Prompt =>
With both ends included, repeat exactly the lines of the entries below from the one containing "(not first-principles results)." down to the one containing "ML-r2SCAN+rVV10 predicts that", and no others.

[Saved data entries]
════════════════
Estimates, from a fitted model

Columns: ML-estimated static dielectric constant; ML-estimated thermal conductivity κ [W/(m K)]
Gd1 O6 Sr2 Ta1: 28, 2.50
BaNi1.5Mg1.5Ti4O12: 25, 2.30
Ca1 N4 Na2 O12: 5.4, 1.39
PbFeSiO4(OH): 18, 2.73
Ba1 Cu1 Ge4 O10: 9, 2.76
CsNdP2S7: 10, 0.76
NaTaZnO4 (P4322): 14, 2.10
Ni0.983Ba0.017CO3: 6.9, 6.6
Ca2Ti4TeO13: 32, 2.43
CaAs2CO8: 7.9, 3.06
Al4 Ba3 O11 Sn1: 10, 2.24
SrZnEr2O5: 17, 2.07
Pb0.43Cd0.57F2: 15, 1.31
Ir1 Nd1 O6 Ta1: 22, 3.16
Al0.87B0.13N: 10, 10.6
Ag1 Bi1 Mo1 O8 Te1: 26, 1.07
Ba1.94Sr0.06InNbMo0.02O6.06: 32, 3.50
Ba1 Ge2 O5: 11, 2.95
As1 Cd1 Li1: 17, 4.37
B1 Ba2 Nb1 O6: 25, 2.30
Ge2 Hf5 O13: 18, 4.30
Ba5 O15 P2 Ta2 (P-3m1, #164): 15, 1.61
Ba2Tb0.8In0.2SbCe0.018O6.036: 20, 2.59
B3 Er1 O10 Sr4: 10, 1.56
Be1 Nb1 O4 Rb1: 8, 2.02
Sr0.9Ca0.1ZrO3: 37, 3.70
Cs1 P1 Pb1 Se4: 17, 0.484
Mn1 Na2 O5 P1: 9, 2.51
Mo3 N1 O15 Rb9 W1: 6.9, 0.93
Ba2TbNbCe0.018O3.018S3.018: 32, 1.50
Nd2Fe0.5Sc0.5CoO6 (Pnma): 23, 2.68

{"formula": "tetragonal ZrCo2Ir", "sg": "No. 123", "xc": "ML-DFT (r2SCAN)", "wavelength of the dip in R(λ) [nm]": 613}
{"formula": "tetragonal BaY2ZnC", "sg": "No. 123", "xc": "ML-DFT (r2SCAN)", "wavelength of the dip in R(λ) [nm]": 587}
{"formula": "hexagonal Sr2Mg2Al3O", "sg": "No. 174", "xc": "ML-DFT (r2SCAN)", "wavelength of the dip in R(λ) [nm]": 535}
{"formula": "cubic Y6Cu23", "sg": "No. 225", "xc": "ML-DFT (r2SCAN)", "wavelength of the dip in R(λ) [nm]": 486}
{"formula": "Ta5Rh", "sg": "Cmmm", "xc": "ML-DFT (r2SCAN)", "wavelength of the dip in R(λ) [nm]": 444}
{"formula": "tetragonal InAgTe2Se4", "sg": "No. 121", "xc": "ML-r2SCAN+rVV10", "wavelength of the dip in R(λ) [nm]": 495}
{"formula": "cubic Nb6GaB", "sg": "No. 200", "xc": "ML-DFT (r2SCAN)", "wavelength of the dip in R(λ) [nm]": 463}
{"formula": "tetragonal YIr15Pd14Ru3", "sg": "No. 111", "xc": "ML-DFT (r2SCAN)", "wavelength of the dip in R(λ) [nm]": 438}
{"formula": "monoclinic La5Se4S", "sg": "No. 11", "xc": "ML-r2SCAN+rVV10", "wavelength of the dip in R(λ) [nm]": 463}
{"formula": "monoclinic Y6GeAs3S2", "sg": "No. 12", "xc": "ML-DFT (r2SCAN)", "wavelength of the dip in R(λ) [nm]": 554}
{"formula": "rhombohedral Sr2PtGa", "sg": "No. 160", "xc": "ML-DFT (r2SCAN)", "wavelength of the dip in R(λ) [nm]": 471}
{"formula": "orthorhombic Mo3RhB3", "sg": "No. 63", "xc": "ML-DFT (r2SCAN)", "wavelength of the dip in R(λ) [nm]": 443}
{"formula": "monoclinic SrCuAu11", "sg": "No. 12", "xc": "ML-DFT (r2SCAN)", "wavelength of the dip in R(λ) [nm]": 443}
{"formula": "cubic CoGaSn", "sg": "No. 216", "xc": "ML-DFT (r2SCAN)", "wavelength of the dip in R(λ) [nm]": 565}
{"formula": "cubic Li3In", "sg": "No. 225", "xc": "ML-DFT (r2SCAN)", "wavelength of the dip in R(λ) [nm]": 471}
{"formula": "tetragonal YZr6In", "sg": "No. 123", "xc": "ML-DFT (r2SCAN)", "wavelength of the dip in R(λ) [nm]": 451}
{"formula": "tetragonal YZr2Rh3", "sg": "No. 123", "xc": "ML-DFT (r2SCAN)", "wavelength of the dip in R(λ) [nm]": 469}
{"formula": "hexagonal TbSc3FeSiB10", "sg": "No. 187", "xc": "ML-DFT (r2SCAN)", "wavelength of the dip in R(λ) [nm]": 551}
{"formula": "orthorhombic LaPd2InGa", "sg": "No. 51", "xc": "ML-DFT (r2SCAN)", "wavelength of the dip in R(λ) [nm]": 428}
{"formula": "orthorhombic Ag4Te2F", "sg": "No. 63", "xc": "ML-DFT (r2SCAN)", "wavelength of the dip in R(λ) [nm]": 591}
{"formula": "trigonal BaSrLa6Ir2", "sg": "No. 162", "xc": "ML-DFT (r2SCAN)", "wavelength of the dip in R(λ) [nm]": 445}
{"formula": "hexagonal V4C2PS", "sg": "No. 187", "xc": "ML-DFT (r2SCAN)", "wavelength of the dip in R(λ) [nm]": 416}
{"formula": "cubic LiCu3", "sg": "No. 221", "xc": "ML-DFT (r2SCAN)", "wavelength of the dip in R(λ) [nm]": 466}
{"formula": "orthorhombic VWTe4", "sg": "No. 31", "xc": "ML-r2SCAN+rVV10", "wavelength of the dip in R(λ) [nm]": 585}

# Output of a DFT surrogate for materials that may not exist

Task: estimate the ML-DFT-r2SCAN result for NbVW14 in Cmmm.
Answer: density 18 g/cm³

Task: estimate the ML-r2SCAN+U result for Co1 F4 Ni1(100) in P2_1/c.
Answer: predicted gap at face 3.5 eV

Task: estimate the ML-DFT-r2SCAN result for Cr4 Ta2 Ti1 Zn2 in C2/m.
Answer: least unscreened plasma energy over polarisations 1.8 eV

Task: estimate the ML-DFT-r2SCAN result for Mo3Re5 in I4/mmm.
Answer: plasmonic quality −ε1/ε2 at 633 nm 0.1

Q: What does ML-DFT-r2SCAN give for Al2 Ba4 Sb5 in R-3?
A: The electron mass (in the ab plane) is 1.5 m_e.

Task: estimate the ML-r2SCAN+rVV10 with HSE06 band edges result for P63/mmc GaS(0001) on Pa-3 SrN2O6(100).
Answer: conduction offset (film less substrate) 0.2 eV

Q: What does ML-DFT-r2SCAN give for KNaLa2S4 in R-3m?
A: The electronic polarisability is 26 Å³ per formula unit.

Q: What does ML-DFT-r2SCAN give for Ca1 Hf1 P4 Y2 in P2/m?
A: The predicted band gap with spin-orbit coupling is 0.0 eV.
Estimates, from a fitted model

Columns: ML-estimated energy of formation [eV/atom]; ML-estimated tensile modulus [GPa]; ML-estimated microhardness [GPa]; ML-estimated highest phonon frequency [cm⁻¹]; ML-estimated Debye temperature Θ_D [kelvin]
Nd0.95Pr0.05CoO2.985: -2.59 226 12.0 674 470
KH<sub>2</sub>NO<sub>3</sub>: -0.89 20.2 0.70 2553 260
Na<sub>3</sub>SrNbSnO<sub>7</sub>: -2.47 123 5.2 755 420
Cs2AgNdCl6 (Fm-3m): -2.18 26.9 0.91 282 170
CrFO: -2.65 181 10.5 685 560
FeICl<sub>7</sub>: -0.61 16.8 1.10 415 160
KVSiO<sub>5</sub>: -2.69 100 5.6 1114 480
Fe<sub>5</sub>Cd<sub>3</sub>: 0.11 113 3.17 260 290
Sn<sub>3.94</sub>Si<sub>0.06</sub>P<sub>2.65</sub>: -0.14 81 2.20 272 260
Dy<sub>2</sub>Te<sub>2</sub>Al: -1.27 74 3.06 279 210
Eu<sub>5</sub>Pt<sub>2</sub>: -0.72 37.1 1.18 124 140
B21Pt8: -0.05 248 18.0 1012 430
HoH<sub>1.82</sub>O<sub>0.18</sub>: -1.01 144 5.4 1232 400
RbAlH4: -0.29 15.4 1.11 1845 230
SeNi<sub>2</sub>In: -0.35 91 2.92 255 240
NdNb3O9: -3.12 180 7.9 907 470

NiPt3In2 (C2/m) was studied in ML-r2SCAN meta-GGA, where its real permittivity ε′ at 633 nm equals -6.2. Within ML-r2SCAN meta-GGA, Zn2Ir3 (R-3m, No. 166) is found to have a real permittivity ε′ at 633 nm of -6.3. Within ML-r²SCAN+rVV10, ZnAu2AsSe4 (I-4, No. 82) is found to have a real permittivity ε′ at 633 nm of 9.1. AlZr2Si (P2_1/m, No. 11) was studied in ML-r2SCAN meta-GGA, where its real permittivity ε′ at 633 nm equals 5.1.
Estimates, from a fitted model

# ML-estimated volume per atom [Å³]; ML-estimated Young's modulus [GPa]; ML-estimated heat of formation [eV/atom]; ML-estimated total thermal conductivity [W/(m K)]
K6NiS4: 29.5 27 -1.1 1.33
Ca3Si4P6: 20.9 100 -0.79 7.3
Nb2FeS4: 17.03 140 -1.1 3.01
Be4Ge2S7(SH)2: 17.66 64 -0.75 5.3
Lu2InSi2: 20.3 120 -0.67 19.1
Ba2MnV2HSe9: 25.3 34 -1.1 0.70
GeAl3SbTe7: 31.3 37 -0.41 0.72
orthorhombic AgSnRhO4 (Imma, No. 74): 12.55 120 -1.2 4.08
Na2HfMo3O12: 13.13 74 -2.4 2.26
Sr2Eu3Mn2Cu2O12: 12.00 170 -2.6 2.70
Sr2HNi3O6: 11.71 130 -1.9 3.24
C2/m Cl6Cs3Cu8: 23.8 26 -1.0 0.68
TiHg2Au: 18.50 90 -0.18 18.1
AlCr3Si2: 12.54 240 -0.28 5.5
K3Li3Fe2F12: 13.57 55 -3.0 2.30
KPPdS4: 25.7 22 -0.74 1.83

Output of a DFT surrogate for materials that may not exist (not first-principles results).

ML-r²SCAN gives Be3Ti/amorphous Al2O3, with 4.5 interfacial O atoms per nm² (remark: a learned potential made the glass) an unrelaxed interfacial separation energy per unit area of 2.59 J m-2.
ML-r2SCAN+rVV10 gives monolayer MoTe2 on a NbSe2 electrode an unrelaxed separation energy per unit area of 0.35 J m-2.
ML-r2SCAN with HSE06's shift predicts that amorphous PbTeOx (Pb:Te = 56:44) (remark: a learned potential made the glass; this method failed a lab check) has an estimated E_g (Tauc) of 3.31 eV.
ML-PBEsol gives a (01-18) slab of Be4Ti3ScP4 (R-3m, no. 166) a work function of 4.11 eV.
ML-r²SCAN gives a dilute Mn solute in In (Im-3m) a solution energy relative to the elemental solute of 0.36 eV.
ML-r2SCAN with HSE06 band edges gives Zr on La's site in SrLa2Al2O7 (I4/mmm) (in the growth that favours it most) (remark: further charges may be stable) an energy of defect formation with the Fermi level at the gap centre of -0.03 eV.
ML-r2SCAN+rVV10 predicts that CdMg2Ca2GeCl12 (P21, no. 4) has an E_f of -2.06 eV atom⁻¹.
ML-r²SCAN predicts that MgCrO4 (magnesium chromate) (Cmcm, no. 63) (T/K = 300) has a κ_L (isotopically pure) of 9.7 W/mK.
ML-r²SCAN predicts that NaHgF3 (Pnma) has a shear modulus G of 15.1 GPa.
ML-r²SCAN predicts that a (100) slab of ZnAuPtMn (P4mm, no. 99) has a surface energy γ of 1.49 J m-2.
ML-r²SCAN predicts that amorphous niobium bismuth oxide (Bi/(Nb+Bi) = 0.18) (remark: a learned potential made the glass) has a total dielectric constant (electronic + ionic) of 25.8.
ML-r2SCAN with hybrid band edges gives an amorphous ScTaO4/3C-SiC gate stack (remark: a learned potential made the glass; this method failed a lab check) a conduction band offset (barrier for electrons) of 1.85 eV.
ML-r²SCAN gives a dilute Al solute in Mn (Fm-3m) a solution energy relative to the elemental solute of -0.75 eV.
ML-r2SCAN+rVV10 with HSE06 band edges predicts that Fm-3m LaH2(110) on P42/mnm FeF2(110) (remark: this method failed a lab check) has a Schottky barrier Φ_n of 1.41 eV.
ML-r²SCAN predicts that largely disordered SrIr on amorphous HfO2 with 4.5 O/nm² between them (remark: a learned potential made the glass; this method failed a lab check) has an eWF of 3.62 eV.
ML-HSE06 + spin-orbit coupling predicts that GaSb/In0.5Al0.5As0.5625Sb0.4375, pseudomorphic on GaSb(110) (remark: this method failed a lab check) has a VBM of GaSb relative to In0.5Al0.5As0.5625Sb0.4375 of 0.53 eV.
════════════════
Answer section =>
Output of a DFT surrogate for materials that may not exist (not first-principles results).

ML-r²SCAN gives Be3Ti/amorphous Al2O3, with 4.5 interfacial O atoms per nm² (remark: a learned potential made the glass) an unrelaxed interfacial separation energy per unit area of 2.59 J m-2.
ML-r2SCAN+rVV10 gives monolayer MoTe2 on a NbSe2 electrode an unrelaxed separation energy per unit area of 0.35 J m-2.
ML-r2SCAN with HSE06's shift predicts that amorphous PbTeOx (Pb:Te = 56:44) (remark: a learned potential made the glass; this method failed a lab check) has an estimated E_g (Tauc) of 3.31 eV.
ML-PBEsol gives a (01-18) slab of Be4Ti3ScP4 (R-3m, no. 166) a work function of 4.11 eV.
ML-r²SCAN gives a dilute Mn solute in In (Im-3m) a solution energy relative to the elemental solute of 0.36 eV.
ML-r2SCAN with HSE06 band edges gives Zr on La's site in SrLa2Al2O7 (I4/mmm) (in the growth that favours it most) (remark: further charges may be stable) an energy of defect formation with the Fermi level at the gap centre of -0.03 eV.
ML-r2SCAN+rVV10 predicts that CdMg2Ca2GeCl12 (P21, no. 4) has an E_f of -2.06 eV atom⁻¹.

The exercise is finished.